WORK TO COMPLETE = When you reach the line containing "S 10.989 0.638 9.696" in the entries below, begin reproducing lines exactly, and stop once the line containing "S 10.2 12.968 20.218" is done.

Collected data entries =
++++++++++

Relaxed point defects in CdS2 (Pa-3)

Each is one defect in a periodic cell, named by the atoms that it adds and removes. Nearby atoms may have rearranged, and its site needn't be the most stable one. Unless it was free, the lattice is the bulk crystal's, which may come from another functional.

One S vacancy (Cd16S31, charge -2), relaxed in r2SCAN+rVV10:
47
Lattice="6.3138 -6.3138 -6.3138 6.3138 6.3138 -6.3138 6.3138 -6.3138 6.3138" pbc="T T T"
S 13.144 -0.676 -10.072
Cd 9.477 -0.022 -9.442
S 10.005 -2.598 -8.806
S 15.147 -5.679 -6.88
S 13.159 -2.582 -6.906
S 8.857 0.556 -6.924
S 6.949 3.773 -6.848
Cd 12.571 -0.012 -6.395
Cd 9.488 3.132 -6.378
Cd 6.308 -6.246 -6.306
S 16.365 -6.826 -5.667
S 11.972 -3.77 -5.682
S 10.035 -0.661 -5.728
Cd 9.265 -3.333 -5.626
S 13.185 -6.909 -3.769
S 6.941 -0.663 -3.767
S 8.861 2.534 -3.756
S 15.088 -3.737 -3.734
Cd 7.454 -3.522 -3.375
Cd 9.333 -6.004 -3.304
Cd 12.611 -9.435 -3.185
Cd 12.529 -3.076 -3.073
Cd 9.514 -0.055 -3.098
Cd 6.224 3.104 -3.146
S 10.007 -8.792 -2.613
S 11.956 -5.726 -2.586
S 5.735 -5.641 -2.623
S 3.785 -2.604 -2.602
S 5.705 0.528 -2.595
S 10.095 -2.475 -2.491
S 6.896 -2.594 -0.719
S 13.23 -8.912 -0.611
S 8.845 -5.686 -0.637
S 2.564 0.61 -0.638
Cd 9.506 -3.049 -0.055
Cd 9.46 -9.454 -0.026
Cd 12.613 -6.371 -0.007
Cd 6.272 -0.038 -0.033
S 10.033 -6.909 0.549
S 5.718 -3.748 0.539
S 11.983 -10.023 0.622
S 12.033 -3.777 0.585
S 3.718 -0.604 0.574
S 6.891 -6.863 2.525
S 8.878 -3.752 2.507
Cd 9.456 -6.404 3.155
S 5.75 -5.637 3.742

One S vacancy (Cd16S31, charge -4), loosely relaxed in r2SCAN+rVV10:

++++++++++

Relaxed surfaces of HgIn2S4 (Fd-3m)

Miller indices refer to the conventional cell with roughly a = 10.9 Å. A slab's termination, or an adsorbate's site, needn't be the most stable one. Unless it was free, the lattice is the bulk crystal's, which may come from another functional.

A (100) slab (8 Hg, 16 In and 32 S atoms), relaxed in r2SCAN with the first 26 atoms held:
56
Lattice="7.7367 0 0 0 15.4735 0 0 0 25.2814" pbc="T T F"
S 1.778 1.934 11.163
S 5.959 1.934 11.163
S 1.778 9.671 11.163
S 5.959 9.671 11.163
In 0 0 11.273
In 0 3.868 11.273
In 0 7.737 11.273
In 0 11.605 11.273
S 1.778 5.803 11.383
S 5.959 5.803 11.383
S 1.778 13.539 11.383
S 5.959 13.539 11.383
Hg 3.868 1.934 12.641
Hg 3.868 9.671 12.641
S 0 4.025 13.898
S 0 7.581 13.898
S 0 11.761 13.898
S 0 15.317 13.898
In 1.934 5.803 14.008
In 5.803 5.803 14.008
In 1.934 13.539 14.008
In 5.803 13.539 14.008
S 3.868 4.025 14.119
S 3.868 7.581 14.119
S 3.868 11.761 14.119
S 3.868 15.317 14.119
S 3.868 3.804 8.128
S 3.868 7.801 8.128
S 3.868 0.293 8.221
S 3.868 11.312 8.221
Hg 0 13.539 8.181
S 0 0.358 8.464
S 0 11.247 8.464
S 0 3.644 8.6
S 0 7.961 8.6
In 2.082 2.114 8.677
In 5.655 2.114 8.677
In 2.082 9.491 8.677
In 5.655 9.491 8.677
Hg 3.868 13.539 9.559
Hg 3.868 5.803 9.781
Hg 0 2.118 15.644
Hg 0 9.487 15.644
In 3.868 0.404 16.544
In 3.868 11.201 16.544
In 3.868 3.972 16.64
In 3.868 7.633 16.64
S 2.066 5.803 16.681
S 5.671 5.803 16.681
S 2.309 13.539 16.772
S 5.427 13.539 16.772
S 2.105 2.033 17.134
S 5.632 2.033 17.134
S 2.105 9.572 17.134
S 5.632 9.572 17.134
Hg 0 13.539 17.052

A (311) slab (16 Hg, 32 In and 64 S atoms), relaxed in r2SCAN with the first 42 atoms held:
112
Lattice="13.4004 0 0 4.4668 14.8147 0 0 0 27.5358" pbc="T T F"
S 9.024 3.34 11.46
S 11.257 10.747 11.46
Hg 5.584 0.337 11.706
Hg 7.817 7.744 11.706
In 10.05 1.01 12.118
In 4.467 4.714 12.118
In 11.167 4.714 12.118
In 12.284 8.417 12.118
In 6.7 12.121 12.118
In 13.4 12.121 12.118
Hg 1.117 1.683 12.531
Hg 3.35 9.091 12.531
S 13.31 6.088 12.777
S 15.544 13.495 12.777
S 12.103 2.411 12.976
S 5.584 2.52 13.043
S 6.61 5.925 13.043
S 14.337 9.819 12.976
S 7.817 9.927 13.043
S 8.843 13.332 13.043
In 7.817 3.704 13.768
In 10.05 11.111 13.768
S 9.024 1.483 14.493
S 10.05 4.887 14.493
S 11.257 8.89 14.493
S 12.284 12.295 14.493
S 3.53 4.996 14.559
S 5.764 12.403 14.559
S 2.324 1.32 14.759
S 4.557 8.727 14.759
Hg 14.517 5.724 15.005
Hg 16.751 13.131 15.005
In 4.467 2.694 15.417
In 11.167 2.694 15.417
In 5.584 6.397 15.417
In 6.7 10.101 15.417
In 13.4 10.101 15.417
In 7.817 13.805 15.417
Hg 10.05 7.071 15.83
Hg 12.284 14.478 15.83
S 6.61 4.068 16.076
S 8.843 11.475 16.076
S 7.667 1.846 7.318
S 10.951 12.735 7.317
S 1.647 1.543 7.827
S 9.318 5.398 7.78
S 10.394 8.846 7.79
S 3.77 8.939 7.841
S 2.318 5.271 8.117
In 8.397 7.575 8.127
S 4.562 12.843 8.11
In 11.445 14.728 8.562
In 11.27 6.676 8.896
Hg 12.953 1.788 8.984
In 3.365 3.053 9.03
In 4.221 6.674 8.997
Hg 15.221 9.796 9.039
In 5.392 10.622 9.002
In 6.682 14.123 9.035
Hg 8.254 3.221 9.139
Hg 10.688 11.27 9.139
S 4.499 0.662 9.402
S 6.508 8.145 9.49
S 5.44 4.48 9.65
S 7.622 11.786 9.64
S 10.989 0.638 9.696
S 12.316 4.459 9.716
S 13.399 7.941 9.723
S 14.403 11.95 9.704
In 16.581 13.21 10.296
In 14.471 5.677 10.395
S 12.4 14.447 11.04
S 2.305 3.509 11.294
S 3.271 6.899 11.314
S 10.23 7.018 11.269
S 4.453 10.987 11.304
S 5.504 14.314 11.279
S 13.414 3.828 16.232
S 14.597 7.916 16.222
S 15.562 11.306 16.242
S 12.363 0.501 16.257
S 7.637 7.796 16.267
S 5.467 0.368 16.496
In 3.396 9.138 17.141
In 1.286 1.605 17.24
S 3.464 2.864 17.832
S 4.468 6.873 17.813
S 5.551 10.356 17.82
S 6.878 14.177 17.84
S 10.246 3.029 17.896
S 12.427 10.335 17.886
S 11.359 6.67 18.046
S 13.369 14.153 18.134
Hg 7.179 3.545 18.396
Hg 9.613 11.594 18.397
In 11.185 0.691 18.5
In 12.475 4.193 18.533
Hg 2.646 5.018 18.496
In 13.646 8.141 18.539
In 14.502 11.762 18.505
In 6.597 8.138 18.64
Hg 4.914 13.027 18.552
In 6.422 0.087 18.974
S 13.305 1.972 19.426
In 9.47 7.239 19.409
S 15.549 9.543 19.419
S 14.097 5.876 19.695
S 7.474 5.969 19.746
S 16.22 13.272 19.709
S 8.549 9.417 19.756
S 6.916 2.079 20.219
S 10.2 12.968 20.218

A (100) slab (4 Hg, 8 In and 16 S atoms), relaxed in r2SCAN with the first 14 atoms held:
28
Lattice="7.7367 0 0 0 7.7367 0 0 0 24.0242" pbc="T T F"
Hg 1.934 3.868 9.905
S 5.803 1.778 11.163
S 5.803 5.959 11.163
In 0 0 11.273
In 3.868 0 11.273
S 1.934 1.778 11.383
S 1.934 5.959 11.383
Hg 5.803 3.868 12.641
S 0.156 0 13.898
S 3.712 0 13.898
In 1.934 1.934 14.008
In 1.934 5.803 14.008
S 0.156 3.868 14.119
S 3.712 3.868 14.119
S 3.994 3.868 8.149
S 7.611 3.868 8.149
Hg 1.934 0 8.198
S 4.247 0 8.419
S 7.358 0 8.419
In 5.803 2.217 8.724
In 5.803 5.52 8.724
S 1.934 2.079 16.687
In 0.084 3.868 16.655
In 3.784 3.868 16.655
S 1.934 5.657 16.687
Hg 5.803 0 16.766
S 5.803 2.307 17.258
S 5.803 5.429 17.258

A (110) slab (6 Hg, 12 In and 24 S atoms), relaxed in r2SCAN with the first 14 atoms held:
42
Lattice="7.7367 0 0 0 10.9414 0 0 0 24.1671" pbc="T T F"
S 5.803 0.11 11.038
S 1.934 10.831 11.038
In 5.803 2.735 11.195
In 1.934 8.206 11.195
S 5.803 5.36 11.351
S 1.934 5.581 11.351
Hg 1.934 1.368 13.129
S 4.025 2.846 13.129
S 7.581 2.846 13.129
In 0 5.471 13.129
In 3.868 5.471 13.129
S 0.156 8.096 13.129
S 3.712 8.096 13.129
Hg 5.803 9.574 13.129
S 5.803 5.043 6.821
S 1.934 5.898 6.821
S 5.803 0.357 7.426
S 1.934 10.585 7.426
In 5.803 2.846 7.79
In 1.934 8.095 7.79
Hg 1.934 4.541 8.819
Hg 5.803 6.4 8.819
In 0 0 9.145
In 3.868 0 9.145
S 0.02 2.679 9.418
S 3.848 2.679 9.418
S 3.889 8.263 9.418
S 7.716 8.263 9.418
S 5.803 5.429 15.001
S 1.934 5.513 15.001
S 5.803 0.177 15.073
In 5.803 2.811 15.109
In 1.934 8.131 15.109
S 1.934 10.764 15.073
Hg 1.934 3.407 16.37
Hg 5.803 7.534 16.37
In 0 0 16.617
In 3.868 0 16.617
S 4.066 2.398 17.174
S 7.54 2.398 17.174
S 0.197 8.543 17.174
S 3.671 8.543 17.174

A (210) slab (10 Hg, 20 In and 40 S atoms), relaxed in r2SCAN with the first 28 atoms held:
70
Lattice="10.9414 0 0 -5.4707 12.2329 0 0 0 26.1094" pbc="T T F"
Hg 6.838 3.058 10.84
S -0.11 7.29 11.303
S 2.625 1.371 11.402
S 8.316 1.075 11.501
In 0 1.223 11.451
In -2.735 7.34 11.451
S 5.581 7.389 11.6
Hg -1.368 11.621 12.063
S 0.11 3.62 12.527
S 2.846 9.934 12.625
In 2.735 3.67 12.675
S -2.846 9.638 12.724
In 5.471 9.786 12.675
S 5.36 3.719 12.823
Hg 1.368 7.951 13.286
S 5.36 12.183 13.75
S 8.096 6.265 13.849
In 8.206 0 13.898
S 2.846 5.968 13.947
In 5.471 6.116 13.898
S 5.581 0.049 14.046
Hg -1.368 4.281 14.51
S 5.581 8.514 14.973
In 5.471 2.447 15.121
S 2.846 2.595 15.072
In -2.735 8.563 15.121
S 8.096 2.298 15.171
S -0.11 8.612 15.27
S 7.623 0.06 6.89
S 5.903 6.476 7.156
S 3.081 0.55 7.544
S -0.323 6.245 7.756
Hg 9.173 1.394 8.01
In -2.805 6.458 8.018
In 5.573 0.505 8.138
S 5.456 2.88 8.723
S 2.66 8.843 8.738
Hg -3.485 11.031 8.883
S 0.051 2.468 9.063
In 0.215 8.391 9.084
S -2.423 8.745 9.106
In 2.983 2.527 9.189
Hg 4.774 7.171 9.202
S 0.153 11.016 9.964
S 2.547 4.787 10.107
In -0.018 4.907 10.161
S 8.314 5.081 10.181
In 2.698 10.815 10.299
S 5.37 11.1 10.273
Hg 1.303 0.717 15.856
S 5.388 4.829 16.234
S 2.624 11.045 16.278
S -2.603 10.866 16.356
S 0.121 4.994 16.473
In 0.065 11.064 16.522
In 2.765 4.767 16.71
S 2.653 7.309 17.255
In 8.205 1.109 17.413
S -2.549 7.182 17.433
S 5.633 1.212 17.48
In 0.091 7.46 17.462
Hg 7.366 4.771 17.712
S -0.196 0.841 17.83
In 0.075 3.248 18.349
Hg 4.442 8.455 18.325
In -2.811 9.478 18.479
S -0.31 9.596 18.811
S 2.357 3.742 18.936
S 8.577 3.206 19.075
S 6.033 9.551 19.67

++++++++++

THE ANSWER =
S 10.989 0.638 9.696
S 12.316 4.459 9.716
S 13.399 7.941 9.723
S 14.403 11.95 9.704
In 16.581 13.21 10.296
In 14.471 5.677 10.395
S 12.4 14.447 11.04
S 2.305 3.509 11.294
S 3.271 6.899 11.314
S 10.23 7.018 11.269
S 4.453 10.987 11.304
S 5.504 14.314 11.279
S 13.414 3.828 16.232
S 14.597 7.916 16.222
S 15.562 11.306 16.242
S 12.363 0.501 16.257
S 7.637 7.796 16.267
S 5.467 0.368 16.496
In 3.396 9.138 17.141
In 1.286 1.605 17.24
S 3.464 2.864 17.832
S 4.468 6.873 17.813
S 5.551 10.356 17.82
S 6.878 14.177 17.84
S 10.246 3.029 17.896
S 12.427 10.335 17.886
S 11.359 6.67 18.046
S 13.369 14.153 18.134
Hg 7.179 3.545 18.396
Hg 9.613 11.594 18.397
In 11.185 0.691 18.5
In 12.475 4.193 18.533
Hg 2.646 5.018 18.496
In 13.646 8.141 18.539
In 14.502 11.762 18.505
In 6.597 8.138 18.64
Hg 4.914 13.027 18.552
In 6.422 0.087 18.974
S 13.305 1.972 19.426
In 9.47 7.239 19.409
S 15.549 9.543 19.419
S 14.097 5.876 19.695
S 7.474 5.969 19.746
S 16.22 13.272 19.709
S 8.549 9.417 19.756
S 6.916 2.079 20.219
S 10.2 12.968 20.218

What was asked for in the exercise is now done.